> _Exercise brief_
Nothing outside the range below should be printed. Output exactly the lines from the line with "Fe 3.734 2.57 9.254" to the line with "Ga 0 6.601 8.991", both included.
-----
Relaxed surfaces of Fe3GaGe2 (P6/mmm)

Miller indices refer to the conventional cell with roughly a = 5.0 Å, c = 4.0 Å. A slab's termination, or an adsorbate's site, needn't be the most stable one. Unless it was free, the lattice is the bulk crystal's, which may come from another functional.

A (0001) slab (12 Fe, 4 Ga and 8 Ge atoms, net moment 1.1 μB), relaxed in r2SCAN with the first 12 atoms held:
24
Lattice="4.9856 0 0 -2.4928 4.3176 0 0 0 28.3146" pbc="T T F"
Ge 2.493 1.439 11.12
Ge 0 2.878 11.12
Ga 0 0 13.145
Fe 2.493 0 13.145
Fe -1.246 2.159 13.145
Fe 1.246 2.159 13.145
Ge 2.493 1.439 15.17
Ge 0 2.878 15.17
Ga 0 0 17.195
Fe 2.493 0 17.195
Fe -1.246 2.159 17.195
Fe 1.246 2.159 17.195
Ge 2.493 1.439 7.005
Ge 0 2.878 7.005
Ga 0 0 8.976
Fe 2.493 0 9.1
Fe -1.246 2.159 9.1
Fe 1.246 2.159 9.1
Ge 2.493 1.439 19.211
Ge 0 2.878 19.211
Fe 2.493 0 21.222
Fe -1.246 2.159 21.222
Fe 1.246 2.159 21.222
Ga 0 0 21.615

A (0001) slab (24 Fe, 8 Ga and 16 Ge atoms), relaxed in r2SCAN:
48
Lattice="4.9856 0 0 0 8.6352 0 0 0 30.3395" pbc="T T F"
Ge 0 5.747 7.075
Ge 2.493 7.206 7.075
Ga 0 0.009 8.828
Ga 2.493 4.309 8.828
Fe 1.246 2.159 9.083
Fe 3.739 2.159 9.083
Fe 0 4.326 9.09
Fe 1.246 6.476 9.145
Fe 3.739 6.476 9.145
Fe 2.493 8.627 9.09
Ge 2.493 1.432 11.1
Ge 0 2.886 11.1
Ge 0 5.738 11.131
Ge 2.493 7.214 11.131
Fe 2.493 0.001 13.145
Fe 1.246 2.159 13.131
Fe 3.739 2.159 13.131
Fe 0 4.316 13.145
Ga 2.493 4.321 13.125
Ga 0 8.632 13.125
Fe 1.246 6.476 13.162
Fe 3.739 6.476 13.162
Ge 2.493 1.432 15.168
Ge 0 2.885 15.168
Ge 0 5.749 15.172
Ge 2.493 7.204 15.172
Ga 0 0.003 17.215
Fe 1.246 2.159 17.178
Fe 3.739 2.159 17.178
Fe 0 4.319 17.195
Ga 2.493 4.315 17.215
Fe 1.246 6.476 17.209
Fe 3.739 6.476 17.209
Fe 2.493 8.634 17.195
Ge 2.493 1.421 19.209
Ge 0 2.897 19.209
Ge 0 5.749 19.239
Ge 2.493 7.204 19.239
Fe 1.246 2.159 21.195
Fe 3.739 2.159 21.195
Fe 2.493 0.009 21.25
Fe 0 4.309 21.25
Fe 1.246 6.476 21.256
Fe 3.739 6.476 21.256
Ga 2.493 4.327 21.512
Ga 0 8.626 21.512
Ge 2.493 1.428 23.264
Ge 0 2.889 23.264

A (10-10) slab (18 Fe, 6 Ga and 12 Ge atoms), relaxed in r2SCAN:
36
Lattice="4.9856 0 0 0 8.0997 0 0 0 27.0929" pbc="T T F"
Ga 0 4.05 6.994
Fe 2.493 4.05 7.181
Ge 2.493 1.998 8.435
Ge 2.493 6.102 8.435
Fe 1.265 0 9.248
Fe 3.721 0 9.248
Fe 1.26 4.05 9.232
Fe 3.725 4.05 9.232
Ge 0 2.03 9.845
Ge 0 6.069 9.845
Fe 0 0 11.358
Ga 2.493 0 11.418
Fe 0 4.05 11.38
Ga 2.493 4.05 11.378
Ge 0 2.024 12.819
Ge 0 6.075 12.819
Fe 1.253 4.05 13.537
Fe 3.733 4.05 13.537
Fe 1.24 0 13.556
Fe 3.746 0 13.556
Ge 2.493 2.026 14.273
Ge 2.493 6.074 14.273
Ga 0 0 15.714
Fe 2.493 0 15.712
Ga 0 4.05 15.674
Fe 2.493 4.05 15.735
Ge 2.493 2.02 17.247
Ge 2.493 6.08 17.247
Fe 1.228 4.05 17.845
Fe 3.758 4.05 17.845
Fe 1.233 0 17.86
Fe 3.753 0 17.86
Ge 0 2.052 18.658
Ge 0 6.048 18.658
Fe 0 0 19.911
Ga 2.493 0 20.099

A (20-21) slab (18 Fe, 6 Ga and 12 Ge atoms), relaxed in r2SCAN:
36
Lattice="4.9856 0 0 2.4928 9.1787 0 0 0 24.3003" pbc="T T F"
Ge 2.493 5.956 7.043
Ga 4.986 3.587 7.249
Fe 2.493 3.581 7.407
Fe 3.714 8.1 7.392
Fe 6.257 8.1 7.392
Ge 2.493 1.136 7.528
Ge 4.986 0.477 8.903
Fe 1.252 2.57 9.254
Fe 3.734 2.57 9.254
Ga 4.986 7.066 9.28
Fe 2.493 7.179 9.295
Ge 2.493 4.709 9.599
Ge 4.986 4.014 10.869
Ga 2.493 1.531 11.156
Fe 4.986 1.555 11.165
Fe 3.738 6.122 11.224
Fe 6.233 6.122 11.224
Ge 2.493 8.255 11.521
Ge 4.986 7.583 12.779
Fe 1.247 0.537 13.076
Fe 3.738 0.537 13.076
Ga 2.493 5.129 13.144
Fe 4.986 5.104 13.135
Ge 4.986 2.645 13.431
Ge 2.493 1.95 14.702
Fe 1.252 4.09 15.046
Fe 3.734 4.09 15.046
Fe 4.986 8.659 15.005
Ga 2.493 8.773 15.02
Ge 4.986 6.182 15.397
Ge 2.493 5.523 16.773
Fe 2.493 3.078 16.893
Fe 3.764 7.738 16.908
Fe 6.207 7.738 16.908
Ga 4.986 3.073 17.051
Ge 2.493 0.703 17.258

A (11-21) slab (30 Fe, 10 Ga and 20 Ge atoms), relaxed in r2SCAN:
60
Lattice="8.6352 0 0 0 9.5111 0 0 0 24.7543" pbc="T T F"
Ga 4.318 8.747 7.562
Ge 1.955 0.579 7.676
Ge 6.68 0.579 7.676
Ge 2.699 5.246 8.016
Ge 5.936 5.246 8.016
Fe 2.207 2.882 8.136
Fe 6.429 2.882 8.136
Fe 2.123 7.634 8.224
Fe 6.512 7.634 8.224
Fe 0 9.089 8.715
Fe 0 2.113 9.014
Ga 0 6.601 8.991
Ga 4.318 2.178 9.138
Fe 4.318 6.814 9.111
Fe 2.163 1.491 10.179
Fe 6.472 1.491 10.179
Ge 1.411 3.879 10.202
Ge 7.225 3.879 10.202
Fe 2.143 6.275 10.247
Fe 6.492 6.275 10.247
Ge 2.887 8.619 10.312
Ge 5.748 8.619 10.312
Ga 0 0.694 11.172
Ga 4.318 5.535 11.247
Fe 0 5.576 11.333
Fe 4.318 0.848 11.351
Fe 2.149 0.206 12.382
Fe 6.486 0.206 12.382
Ge 2.825 2.558 12.374
Ge 5.81 2.558 12.374
Fe 2.149 4.91 12.364
Fe 6.486 4.91 12.364
Ge 1.412 7.314 12.373
Ge 7.223 7.314 12.373
Fe 4.318 4.268 13.395
Fe 0 9.051 13.414
Ga 4.318 9.092 13.5
Ga 0 4.422 13.574
Ge 2.887 6.008 14.435
Ge 5.748 6.008 14.435
Ge 1.411 1.237 14.545
Ge 7.224 1.237 14.545
Fe 2.143 8.353 14.5
Fe 6.492 8.353 14.5
Fe 2.163 3.625 14.569
Fe 6.472 3.625 14.569
Ga 4.318 2.937 15.609
Fe 4.318 7.813 15.636
Fe 0 3.002 15.733
Ga 0 8.025 15.755
Fe 0 5.537 16.032
Fe 2.123 6.992 16.523
Fe 6.512 6.992 16.523
Fe 2.206 2.234 16.611
Fe 6.429 2.234 16.611
Ge 2.699 9.381 16.73
Ge 5.936 9.381 16.73
Ge 1.955 4.537 17.072
Ge 6.68 4.537 17.072
Ga 4.318 5.88 17.183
-----
> _Solution to this exercise_
Fe 3.734 2.57 9.254
Ga 4.986 7.066 9.28
Fe 2.493 7.179 9.295
Ge 2.493 4.709 9.599
Ge 4.986 4.014 10.869
Ga 2.493 1.531 11.156
Fe 4.986 1.555 11.165
Fe 3.738 6.122 11.224
Fe 6.233 6.122 11.224
Ge 2.493 8.255 11.521
Ge 4.986 7.583 12.779
Fe 1.247 0.537 13.076
Fe 3.738 0.537 13.076
Ga 2.493 5.129 13.144
Fe 4.986 5.104 13.135
Ge 4.986 2.645 13.431
Ge 2.493 1.95 14.702
Fe 1.252 4.09 15.046
Fe 3.734 4.09 15.046
Fe 4.986 8.659 15.005
Ga 2.493 8.773 15.02
Ge 4.986 6.182 15.397
Ge 2.493 5.523 16.773
Fe 2.493 3.078 16.893
Fe 3.764 7.738 16.908
Fe 6.207 7.738 16.908
Ga 4.986 3.073 17.051
Ge 2.493 0.703 17.258

A (11-21) slab (30 Fe, 10 Ga and 20 Ge atoms), relaxed in r2SCAN:
60
Lattice="8.6352 0 0 0 9.5111 0 0 0 24.7543" pbc="T T F"
Ga 4.318 8.747 7.562
Ge 1.955 0.579 7.676
Ge 6.68 0.579 7.676
Ge 2.699 5.246 8.016
Ge 5.936 5.246 8.016
Fe 2.207 2.882 8.136
Fe 6.429 2.882 8.136
Fe 2.123 7.634 8.224
Fe 6.512 7.634 8.224
Fe 0 9.089 8.715
Fe 0 2.113 9.014
Ga 0 6.601 8.991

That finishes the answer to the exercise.